* **Goal of the exercise**:
Go through the listing beneath this task and return every line that carries the string "group".

* **Dataset extract**:
Simulation summary

- Ga$_{2}$InScO$_{6}$ (space group R3), R3 order with 46% unlike pairs: MACE-MPA-0 (machine-learned potential) E$_{rel}$ (reference: R3 ordering, 54% unlike pairs) 9.618 meV/atom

Simulation summary

Q: What does PBEsol give for CoAuSb4 (space group #10)?
A: The average volume per atom is 23 A^3/atom.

* **Answer area**:
- Ga$_{2}$InScO$_{6}$ (space group R3), R3 order with 46% unlike pairs: MACE-MPA-0 (machine-learned potential) E$_{rel}$ (reference: R3 ordering, 54% unlike pairs) 9.618 meV/atom
Q: What does PBEsol give for CoAuSb4 (space group #10)?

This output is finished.